> [Exercise objective] Every record below must be returned exactly as it was received.

> [Provided entries]
Computed values

crystal; symmetry; system; functional; result; measured
rhombohedral SnBi2S6; R3; biaxially strained by +1% in the (0001) plane; PBE+D3(BJ); "cell length a 6.498 Å; c lattice constant 18.91 Å; mass per unit volume 5.251 g/cm^3; average nearest-neighbor distance 2.621 Å; shortest S–neighbor distance in the first coordination shell 2.541 Å; largest S–ligand distance in the first coordination shell 2.824 Å"; -
monoclinic CsRbFe4As4; C2/m; ferromagnetic order; DFT-PBEsol; "cell length a 15.33 Å; length of lattice vector b 3.703 Å; c lattice constant 7.403 Å; mass per unit volume 6.037 g/cm^3; average nearest-neighbor distance 2.546 Å; angle β between the conventional lattice vectors a and c 103.9 °"; -
AgNbS3; R3c; +3.6% uniaxial strain along [1-100]; DFT-PBEsol; "cell length a 6.486 Å; c lattice constant 16.71 Å; mass per unit volume 4.994 g/cm^3; average nearest-neighbor distance 2.360 Å; shortest Nb–neighbor distance in the first coordination shell 2.322 Å; largest Nb–ligand distance in the first coordination shell 2.627 Å"; -
tetragonal Pb2ZrTiO6; P4mm; biaxially strained by -1.2% in the (110) plane; DFT-PBEsol; "cell length a 5.621 Å; c lattice constant 4.220 Å; mass per unit volume 8.091 g/cm^3; average nearest-neighbor distance 2.033 Å; shortest Zr–neighbor distance in the first coordination shell 1.979 Å; largest Zr–ligand distance in the first coordination shell 2.242 Å"; -
trigonal InGa3Se2S2; P3m1; biaxially strained by +2.4% in the (0001) plane; PBE+D3(BJ); "cell length a 3.844 Å; c lattice constant 15.67 Å; mass per unit volume 4.520 g/cm^3; average nearest-neighbor distance 2.482 Å; shortest Se–neighbor distance in the first coordination shell 2.502 Å; largest Se–ligand distance in the first coordination shell 2.504 Å"; -
orthorhombic PtNiGeSi; Pmn21; +1.5% uniaxial strain parallel to [010]; DFT-PBEsol; "cell length a 3.471 Å; length of lattice vector b 5.592 Å; c lattice constant 5.821 Å; mass per unit volume 10.42 g/cm^3; average nearest-neighbor distance 2.398 Å; shortest Ni–neighbor distance in the first coordination shell 2.360 Å"; -
rhombohedral ZnGeN2; R3m; biaxially strained by -0.8% in the (0001) plane; DFT-PBEsol; "cell length a 3.158 Å; c lattice constant 15.82 Å; mass per unit volume 6.052 g/cm^3; average nearest-neighbor distance 1.867 Å; shortest N–neighbor distance in the first coordination shell 1.777 Å; largest N–ligand distance in the first coordination shell 2.078 Å"; -
cubic CuCr2O4; Fd-3m; biaxially strained by -0.75% in the (111) plane; DFT-PBE; "cell length a 8.350 Å; mass per unit volume 5.284 g/cm^3; average nearest-neighbor distance 1.982 Å; shortest Cu–neighbor distance in the first coordination shell 2.006 Å; largest Cu–ligand distance in the first coordination shell 2.008 Å; εzz (z normal to the (111) plane) 0.727 %"; "unstrained CuCr2O4 (spinel, Fd-3m): a = 8.35 Å; unstrained CuCr2O4 (tetragonal spinel, I41/amd): density 5.4 g/cm³"
tetragonal ordered Hg0.25Zn0.75S; P-4m2; biaxially strained by +2.4% in the (001) plane; DFT-PBEsol; "cell length a 3.949 Å; c lattice constant 10.74 Å; mass per unit volume 5.206 g/cm^3; average nearest-neighbor distance 2.365 Å; shortest S–neighbor distance in the first coordination shell 2.338 Å; largest S–ligand distance in the first coordination shell 2.529 Å"; -
tetragonal TiNb2CN2; I4mm; +0.8% uniaxial strain parallel to [001]; DFT-PBE; "cell length a 3.107 Å; c lattice constant 13.27 Å; mass per unit volume 7.097 g/cm^3; average nearest-neighbor distance 2.158 Å; shortest Nb–neighbor distance in the first coordination shell 2.188 Å; largest Nb–ligand distance in the first coordination shell 2.286 Å"; -
monoclinic Ru2Al9; P21/c; at a pressure of 6 GPa; DFT-PBE; "cell length a 6.226 Å; length of lattice vector b 6.443 Å; c lattice constant 8.626 Å; mass per unit volume 4.300 g/cm^3; average nearest-neighbor distance 2.488 Å; shortest Ru–neighbor distance in the first coordination shell 2.443 Å"; -
cubic KLaHfTiO6; F-43m; at a pressure of 6 GPa; DFT-r2SCAN; "cell length a 7.919 Å; mass per unit volume 6.693 g/cm^3; average nearest-neighbor distance 2.115 Å; shortest Ti–neighbor distance in the first coordination shell 1.931 Å; largest Ti–ligand distance in the first coordination shell 1.931 Å; relative volume change -2.909 %"; -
ordered SrGe0.25Si0.75 (Pmm2) by SCAN+rVV10 → DOS near E_F (about ±0.4 eV) 0.347 states/eV per atom
ordered Hf0.5Ti0.5Fe2Al (P4/mmm), 1/1 superlattice by r2SCAN → DOS near E_F (about ±0.4 eV) 0.809 states/eV per atom, spin polarization around the Fermi energy -78.60 %, highest spin moment of any atom 0.699 Bohr magnetons
ordered Cs0.5K0.5GaPb (P4mm) by PBEsol → DOS near E_F (about ±0.4 eV) 0.332 states/eV per atom
AuF2 (Immm) by LDA → DOS near E_F (about ±0.4 eV) 0.338 states/eV per atom
CaPd2SnSi (I4mm) by rMS-RPBEl → DOS near E_F (about ±0.4 eV) 0.490 states/eV per atom
Ca2HfTiSb4 (P2/m), 1 + 1 superlattice by HSE06 → DOS near E_F (about ±0.4 eV) 0.199 states/eV per atom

> [Output]
Computed values

crystal; symmetry; system; functional; result; measured
rhombohedral SnBi2S6; R3; biaxially strained by +1% in the (0001) plane; PBE+D3(BJ); "cell length a 6.498 Å; c lattice constant 18.91 Å; mass per unit volume 5.251 g/cm^3; average nearest-neighbor distance 2.621 Å; shortest S–neighbor distance in the first coordination shell 2.541 Å; largest S–ligand distance in the first coordination shell 2.824 Å"; -
monoclinic CsRbFe4As4; C2/m; ferromagnetic order; DFT-PBEsol; "cell length a 15.33 Å; length of lattice vector b 3.703 Å; c lattice constant 7.403 Å; mass per unit volume 6.037 g/cm^3; average nearest-neighbor distance 2.546 Å; angle β between the conventional lattice vectors a and c 103.9 °"; -
AgNbS3; R3c; +3.6% uniaxial strain along [1-100]; DFT-PBEsol; "cell length a 6.486 Å; c lattice constant 16.71 Å; mass per unit volume 4.994 g/cm^3; average nearest-neighbor distance 2.360 Å; shortest Nb–neighbor distance in the first coordination shell 2.322 Å; largest Nb–ligand distance in the first coordination shell 2.627 Å"; -
tetragonal Pb2ZrTiO6; P4mm; biaxially strained by -1.2% in the (110) plane; DFT-PBEsol; "cell length a 5.621 Å; c lattice constant 4.220 Å; mass per unit volume 8.091 g/cm^3; average nearest-neighbor distance 2.033 Å; shortest Zr–neighbor distance in the first coordination shell 1.979 Å; largest Zr–ligand distance in the first coordination shell 2.242 Å"; -
trigonal InGa3Se2S2; P3m1; biaxially strained by +2.4% in the (0001) plane; PBE+D3(BJ); "cell length a 3.844 Å; c lattice constant 15.67 Å; mass per unit volume 4.520 g/cm^3; average nearest-neighbor distance 2.482 Å; shortest Se–neighbor distance in the first coordination shell 2.502 Å; largest Se–ligand distance in the first coordination shell 2.504 Å"; -
orthorhombic PtNiGeSi; Pmn21; +1.5% uniaxial strain parallel to [010]; DFT-PBEsol; "cell length a 3.471 Å; length of lattice vector b 5.592 Å; c lattice constant 5.821 Å; mass per unit volume 10.42 g/cm^3; average nearest-neighbor distance 2.398 Å; shortest Ni–neighbor distance in the first coordination shell 2.360 Å"; -
rhombohedral ZnGeN2; R3m; biaxially strained by -0.8% in the (0001) plane; DFT-PBEsol; "cell length a 3.158 Å; c lattice constant 15.82 Å; mass per unit volume 6.052 g/cm^3; average nearest-neighbor distance 1.867 Å; shortest N–neighbor distance in the first coordination shell 1.777 Å; largest N–ligand distance in the first coordination shell 2.078 Å"; -
cubic CuCr2O4; Fd-3m; biaxially strained by -0.75% in the (111) plane; DFT-PBE; "cell length a 8.350 Å; mass per unit volume 5.284 g/cm^3; average nearest-neighbor distance 1.982 Å; shortest Cu–neighbor distance in the first coordination shell 2.006 Å; largest Cu–ligand distance in the first coordination shell 2.008 Å; εzz (z normal to the (111) plane) 0.727 %"; "unstrained CuCr2O4 (spinel, Fd-3m): a = 8.35 Å; unstrained CuCr2O4 (tetragonal spinel, I41/amd): density 5.4 g/cm³"
tetragonal ordered Hg0.25Zn0.75S; P-4m2; biaxially strained by +2.4% in the (001) plane; DFT-PBEsol; "cell length a 3.949 Å; c lattice constant 10.74 Å; mass per unit volume 5.206 g/cm^3; average nearest-neighbor distance 2.365 Å; shortest S–neighbor distance in the first coordination shell 2.338 Å; largest S–ligand distance in the first coordination shell 2.529 Å"; -
tetragonal TiNb2CN2; I4mm; +0.8% uniaxial strain parallel to [001]; DFT-PBE; "cell length a 3.107 Å; c lattice constant 13.27 Å; mass per unit volume 7.097 g/cm^3; average nearest-neighbor distance 2.158 Å; shortest Nb–neighbor distance in the first coordination shell 2.188 Å; largest Nb–ligand distance in the first coordination shell 2.286 Å"; -
monoclinic Ru2Al9; P21/c; at a pressure of 6 GPa; DFT-PBE; "cell length a 6.226 Å; length of lattice vector b 6.443 Å; c lattice constant 8.626 Å; mass per unit volume 4.300 g/cm^3; average nearest-neighbor distance 2.488 Å; shortest Ru–neighbor distance in the first coordination shell 2.443 Å"; -
cubic KLaHfTiO6; F-43m; at a pressure of 6 GPa; DFT-r2SCAN; "cell length a 7.919 Å; mass per unit volume 6.693 g/cm^3; average nearest-neighbor distance 2.115 Å; shortest Ti–neighbor distance in the first coordination shell 1.931 Å; largest Ti–ligand distance in the first coordination shell 1.931 Å; relative volume change -2.909 %"; -
ordered SrGe0.25Si0.75 (Pmm2) by SCAN+rVV10 → DOS near E_F (about ±0.4 eV) 0.347 states/eV per atom
ordered Hf0.5Ti0.5Fe2Al (P4/mmm), 1/1 superlattice by r2SCAN → DOS near E_F (about ±0.4 eV) 0.809 states/eV per atom, spin polarization around the Fermi energy -78.60 %, highest spin moment of any atom 0.699 Bohr magnetons
ordered Cs0.5K0.5GaPb (P4mm) by PBEsol → DOS near E_F (about ±0.4 eV) 0.332 states/eV per atom
AuF2 (Immm) by LDA → DOS near E_F (about ±0.4 eV) 0.338 states/eV per atom
CaPd2SnSi (I4mm) by rMS-RPBEl → DOS near E_F (about ±0.4 eV) 0.490 states/eV per atom
Ca2HfTiSb4 (P2/m), 1 + 1 superlattice by HSE06 → DOS near E_F (about ±0.4 eV) 0.199 states/eV per atom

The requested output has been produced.